* _Work task_: Repeat verbatim the lines of the data below, beginning with the line containing "equations = 20.8 K" and continuing to the end.

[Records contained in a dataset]
== Segment start ==
First-principles data

anisotropic Eliashberg theory in r2SCAN run on intermetallic Hf2Cu [I4/mcm, no. 140] finished: r2SCAN superconducting critical temperature from the anisotropic Eliashberg equations = 8.0 K
anisotropic Eliashberg theory in r2SCAN run on α2-Ti3Al finished: r2SCAN superconducting critical temperature from the anisotropic Eliashberg equations = 0.0 K
anisotropic Eliashberg theory in r2SCAN run on D023 TiAl3 [I4/mmm] finished: r2SCAN superconducting critical temperature from the anisotropic Eliashberg equations = 0.0 K
anisotropic Eliashberg theory in r2SCAN run on ScAl3 [I4/mmm] finished: r2SCAN superconducting critical temperature from the anisotropic Eliashberg equations = 0.0 K
anisotropic Eliashberg theory in r2SCAN run on intermetallic Zr2Cu [I4/mcm, no. 140] finished: r2SCAN superconducting critical temperature from the anisotropic Eliashberg equations = 13.3 K; vs measured: Zr2Cu (I4/mmm): superconducting temperature 1 K
anisotropic Eliashberg theory in r2SCAN run on CaRh3B2 [P6/mmm] finished: r2SCAN superconducting critical temperature from the anisotropic Eliashberg equations = 0.0 K
anisotropic Eliashberg theory in r2SCAN run on NbH (niobium hydride) [Cmme, no. 67] finished: r2SCAN superconducting critical temperature from the anisotropic Eliashberg equations = 0.3 K
anisotropic Eliashberg theory in r2SCAN run on Zr2TcH2 [I4/mmm] finished: r2SCAN superconducting critical temperature from the anisotropic Eliashberg equations = 0.5 K
anisotropic Eliashberg theory in r2SCAN run on LiPdTe (lithium palladium telluride) [F-43m, no. 216] finished: r2SCAN superconducting critical temperature from the anisotropic Eliashberg equations = 1.5 K
anisotropic Eliashberg theory in r2SCAN run on ErRu3C (erbium ruthenium carbide) [Pm-3m, no. 221] finished: r2SCAN superconducting critical temperature from the anisotropic Eliashberg equations = 0.0 K
anisotropic Eliashberg theory in r2SCAN run on intermetallic Li3MgPb4 [Im-3m, no. 229] finished: r2SCAN superconducting critical temperature from the anisotropic Eliashberg equations = 3.3 K
anisotropic Eliashberg theory in r2SCAN run on intermetallic ReZn [P-6m2, no. 187] finished: r2SCAN superconducting critical temperature from the anisotropic Eliashberg equations = 6.7 K
anisotropic Eliashberg theory in r2SCAN run on ScMoB4 (scandium molybdenum boride) [Immm, no. 71] finished: r2SCAN superconducting critical temperature from the anisotropic Eliashberg equations = 2.3 K
anisotropic Eliashberg theory in r2SCAN run on DyIr3B2 (dysprosium iridium boride) [P6/mmm, no. 191] finished: r2SCAN superconducting critical temperature from the anisotropic Eliashberg equations = 7.3 K
anisotropic Eliashberg theory in r2SCAN run on LuIr2Si2 (lutetium iridium silicide) [P4/nmm, no. 129] finished: r2SCAN superconducting critical temperature from the anisotropic Eliashberg equations = 2.9 K
anisotropic Eliashberg theory in r2SCAN run on intermetallic Zr2TiTc2 [I4/mmm, no. 139] finished: r2SCAN superconducting critical temperature from the anisotropic Eliashberg equations = 20.8 K
anisotropic Eliashberg theory in r2SCAN run on CaH [P4/nmm] finished: r2SCAN superconducting critical temperature from the anisotropic Eliashberg equations = 0.0 K
anisotropic Eliashberg theory in r2SCAN run on Th2PdC2 (thorium palladium carbide) [I4/mmm, no. 139] finished: r2SCAN superconducting critical temperature from the anisotropic Eliashberg equations = 0.2 K
anisotropic Eliashberg theory in r2SCAN run on AlB2-type YB2 [P6/mmm, no. 191] finished: r2SCAN superconducting critical temperature from the anisotropic Eliashberg equations = 1.1 K
anisotropic Eliashberg theory in r2SCAN run on Y3Al2Si4 [P-6m2] finished: r2SCAN superconducting critical temperature from the anisotropic Eliashberg equations = 3.9 K
anisotropic Eliashberg theory in r2SCAN run on BaIr2BP [I4mm, no. 107] finished: r2SCAN superconducting critical temperature from the anisotropic Eliashberg equations = 0.0 K
anisotropic Eliashberg theory in r2SCAN run on Pt2HgBi [P-6m2] finished: r2SCAN superconducting critical temperature from the anisotropic Eliashberg equations = 0.0 K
== Segment end ==
* _Exercise answer_:
anisotropic Eliashberg theory in r2SCAN run on intermetallic Zr2TiTc2 [I4/mmm, no. 139] finished: r2SCAN superconducting critical temperature from the anisotropic Eliashberg equations = 20.8 K
anisotropic Eliashberg theory in r2SCAN run on CaH [P4/nmm] finished: r2SCAN superconducting critical temperature from the anisotropic Eliashberg equations = 0.0 K
anisotropic Eliashberg theory in r2SCAN run on Th2PdC2 (thorium palladium carbide) [I4/mmm, no. 139] finished: r2SCAN superconducting critical temperature from the anisotropic Eliashberg equations = 0.2 K
anisotropic Eliashberg theory in r2SCAN run on AlB2-type YB2 [P6/mmm, no. 191] finished: r2SCAN superconducting critical temperature from the anisotropic Eliashberg equations = 1.1 K
anisotropic Eliashberg theory in r2SCAN run on Y3Al2Si4 [P-6m2] finished: r2SCAN superconducting critical temperature from the anisotropic Eliashberg equations = 3.9 K
anisotropic Eliashberg theory in r2SCAN run on BaIr2BP [I4mm, no. 107] finished: r2SCAN superconducting critical temperature from the anisotropic Eliashberg equations = 0.0 K
anisotropic Eliashberg theory in r2SCAN run on Pt2HgBi [P-6m2] finished: r2SCAN superconducting critical temperature from the anisotropic Eliashberg equations = 0.0 K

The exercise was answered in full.